### Work required
Look through the material below and copy exactly the lines from the line with "We ran ML-DFT-r2SCAN on glassy Ni-Zr-Hf" to the line with "We ran ML-DFT-r2SCAN on Fe-N-Bi-Ga", those two lines included.

### Dataset entries
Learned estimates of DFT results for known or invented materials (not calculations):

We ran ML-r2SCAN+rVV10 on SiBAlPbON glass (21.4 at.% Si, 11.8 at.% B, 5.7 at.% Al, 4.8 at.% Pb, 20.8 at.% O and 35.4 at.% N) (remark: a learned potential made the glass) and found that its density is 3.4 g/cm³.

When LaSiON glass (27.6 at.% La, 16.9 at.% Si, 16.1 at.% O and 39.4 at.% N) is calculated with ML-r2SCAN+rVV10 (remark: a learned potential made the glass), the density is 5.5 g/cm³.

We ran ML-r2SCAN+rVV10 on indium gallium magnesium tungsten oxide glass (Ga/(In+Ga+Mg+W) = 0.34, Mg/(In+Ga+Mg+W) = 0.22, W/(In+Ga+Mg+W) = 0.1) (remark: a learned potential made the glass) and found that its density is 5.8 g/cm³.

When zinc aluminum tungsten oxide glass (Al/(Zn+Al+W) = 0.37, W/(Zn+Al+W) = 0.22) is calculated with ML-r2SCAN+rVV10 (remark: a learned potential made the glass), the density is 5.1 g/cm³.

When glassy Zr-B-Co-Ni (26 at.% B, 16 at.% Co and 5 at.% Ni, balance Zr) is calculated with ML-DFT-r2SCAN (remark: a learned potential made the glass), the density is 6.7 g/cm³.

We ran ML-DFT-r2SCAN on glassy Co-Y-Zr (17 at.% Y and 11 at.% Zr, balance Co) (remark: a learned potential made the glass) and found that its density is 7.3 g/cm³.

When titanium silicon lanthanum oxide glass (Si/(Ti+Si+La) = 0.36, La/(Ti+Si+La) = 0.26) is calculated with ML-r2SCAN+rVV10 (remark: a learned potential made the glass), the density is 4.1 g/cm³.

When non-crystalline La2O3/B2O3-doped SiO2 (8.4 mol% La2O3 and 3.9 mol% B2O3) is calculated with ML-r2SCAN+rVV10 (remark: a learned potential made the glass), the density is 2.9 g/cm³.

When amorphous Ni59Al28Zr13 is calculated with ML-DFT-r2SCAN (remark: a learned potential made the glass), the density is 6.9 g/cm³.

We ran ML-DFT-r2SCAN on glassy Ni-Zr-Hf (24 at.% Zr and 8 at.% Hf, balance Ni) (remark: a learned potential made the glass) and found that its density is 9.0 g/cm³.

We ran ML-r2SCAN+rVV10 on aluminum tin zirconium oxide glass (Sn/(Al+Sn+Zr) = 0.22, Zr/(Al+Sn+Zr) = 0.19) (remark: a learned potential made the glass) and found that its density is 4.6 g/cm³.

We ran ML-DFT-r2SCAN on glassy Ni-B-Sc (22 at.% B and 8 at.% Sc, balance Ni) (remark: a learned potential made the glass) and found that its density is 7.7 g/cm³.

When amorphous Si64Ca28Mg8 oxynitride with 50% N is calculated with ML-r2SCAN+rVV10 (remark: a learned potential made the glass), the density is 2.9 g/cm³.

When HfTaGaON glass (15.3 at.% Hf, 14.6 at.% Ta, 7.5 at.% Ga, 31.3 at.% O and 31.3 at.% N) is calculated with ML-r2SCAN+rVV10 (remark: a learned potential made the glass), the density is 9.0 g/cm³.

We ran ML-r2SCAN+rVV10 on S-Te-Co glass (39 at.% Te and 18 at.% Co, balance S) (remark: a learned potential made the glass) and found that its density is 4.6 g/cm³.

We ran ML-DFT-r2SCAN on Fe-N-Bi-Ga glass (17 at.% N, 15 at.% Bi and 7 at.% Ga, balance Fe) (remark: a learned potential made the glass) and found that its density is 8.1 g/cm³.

==

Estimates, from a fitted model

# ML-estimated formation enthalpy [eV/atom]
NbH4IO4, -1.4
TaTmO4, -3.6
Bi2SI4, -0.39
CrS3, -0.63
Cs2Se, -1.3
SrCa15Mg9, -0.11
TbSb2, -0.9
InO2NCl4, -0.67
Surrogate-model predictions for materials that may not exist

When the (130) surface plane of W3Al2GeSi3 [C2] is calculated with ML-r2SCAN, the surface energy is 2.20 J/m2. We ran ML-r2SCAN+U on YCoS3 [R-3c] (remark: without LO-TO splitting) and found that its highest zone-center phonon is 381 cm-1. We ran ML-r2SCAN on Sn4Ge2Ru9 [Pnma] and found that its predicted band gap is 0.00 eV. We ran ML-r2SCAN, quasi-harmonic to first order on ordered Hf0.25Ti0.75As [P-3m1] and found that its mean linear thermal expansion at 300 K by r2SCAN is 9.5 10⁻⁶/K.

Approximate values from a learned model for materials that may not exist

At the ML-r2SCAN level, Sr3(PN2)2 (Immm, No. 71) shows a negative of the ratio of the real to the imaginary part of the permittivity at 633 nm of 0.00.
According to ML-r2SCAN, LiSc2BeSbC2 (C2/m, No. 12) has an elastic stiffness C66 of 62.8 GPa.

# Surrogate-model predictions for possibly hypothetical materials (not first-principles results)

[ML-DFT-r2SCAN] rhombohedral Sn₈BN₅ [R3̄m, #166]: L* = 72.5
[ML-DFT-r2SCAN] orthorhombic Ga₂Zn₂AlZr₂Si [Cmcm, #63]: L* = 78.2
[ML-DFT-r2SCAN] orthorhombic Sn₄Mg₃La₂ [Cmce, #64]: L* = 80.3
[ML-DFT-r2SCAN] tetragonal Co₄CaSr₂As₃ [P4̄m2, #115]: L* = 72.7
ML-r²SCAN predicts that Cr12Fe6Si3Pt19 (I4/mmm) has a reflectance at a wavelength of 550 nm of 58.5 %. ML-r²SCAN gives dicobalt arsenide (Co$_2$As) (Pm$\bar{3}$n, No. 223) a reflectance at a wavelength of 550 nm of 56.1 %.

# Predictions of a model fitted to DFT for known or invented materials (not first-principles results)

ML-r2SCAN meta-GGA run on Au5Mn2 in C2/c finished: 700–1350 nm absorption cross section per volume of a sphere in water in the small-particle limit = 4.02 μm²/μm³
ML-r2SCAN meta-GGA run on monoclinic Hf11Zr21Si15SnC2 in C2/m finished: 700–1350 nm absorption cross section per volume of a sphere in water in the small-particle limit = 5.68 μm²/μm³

---

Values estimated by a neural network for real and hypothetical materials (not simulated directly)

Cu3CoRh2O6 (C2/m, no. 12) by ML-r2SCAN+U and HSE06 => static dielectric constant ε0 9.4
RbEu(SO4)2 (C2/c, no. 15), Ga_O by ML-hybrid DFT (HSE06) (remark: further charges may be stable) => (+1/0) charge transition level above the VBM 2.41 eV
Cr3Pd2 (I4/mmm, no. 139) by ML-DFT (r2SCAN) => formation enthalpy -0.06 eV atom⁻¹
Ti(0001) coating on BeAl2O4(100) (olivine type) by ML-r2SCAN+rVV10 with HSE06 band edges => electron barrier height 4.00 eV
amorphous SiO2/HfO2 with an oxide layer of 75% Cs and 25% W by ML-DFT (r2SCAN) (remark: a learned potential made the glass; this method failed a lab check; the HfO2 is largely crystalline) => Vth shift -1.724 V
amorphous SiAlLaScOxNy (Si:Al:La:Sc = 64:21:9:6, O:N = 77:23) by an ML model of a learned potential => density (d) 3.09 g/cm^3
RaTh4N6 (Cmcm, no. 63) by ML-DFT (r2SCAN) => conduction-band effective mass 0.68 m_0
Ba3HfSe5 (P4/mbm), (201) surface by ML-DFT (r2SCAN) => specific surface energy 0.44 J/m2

### Reply
We ran ML-DFT-r2SCAN on glassy Ni-Zr-Hf (24 at.% Zr and 8 at.% Hf, balance Ni) (remark: a learned potential made the glass) and found that its density is 9.0 g/cm³.

We ran ML-r2SCAN+rVV10 on aluminum tin zirconium oxide glass (Sn/(Al+Sn+Zr) = 0.22, Zr/(Al+Sn+Zr) = 0.19) (remark: a learned potential made the glass) and found that its density is 4.6 g/cm³.

We ran ML-DFT-r2SCAN on glassy Ni-B-Sc (22 at.% B and 8 at.% Sc, balance Ni) (remark: a learned potential made the glass) and found that its density is 7.7 g/cm³.

When amorphous Si64Ca28Mg8 oxynitride with 50% N is calculated with ML-r2SCAN+rVV10 (remark: a learned potential made the glass), the density is 2.9 g/cm³.

When HfTaGaON glass (15.3 at.% Hf, 14.6 at.% Ta, 7.5 at.% Ga, 31.3 at.% O and 31.3 at.% N) is calculated with ML-r2SCAN+rVV10 (remark: a learned potential made the glass), the density is 9.0 g/cm³.

We ran ML-r2SCAN+rVV10 on S-Te-Co glass (39 at.% Te and 18 at.% Co, balance S) (remark: a learned potential made the glass) and found that its density is 4.6 g/cm³.

We ran ML-DFT-r2SCAN on Fe-N-Bi-Ga glass (17 at.% N, 15 at.% Bi and 7 at.% Ga, balance Fe) (remark: a learned potential made the glass) and found that its density is 8.1 g/cm³.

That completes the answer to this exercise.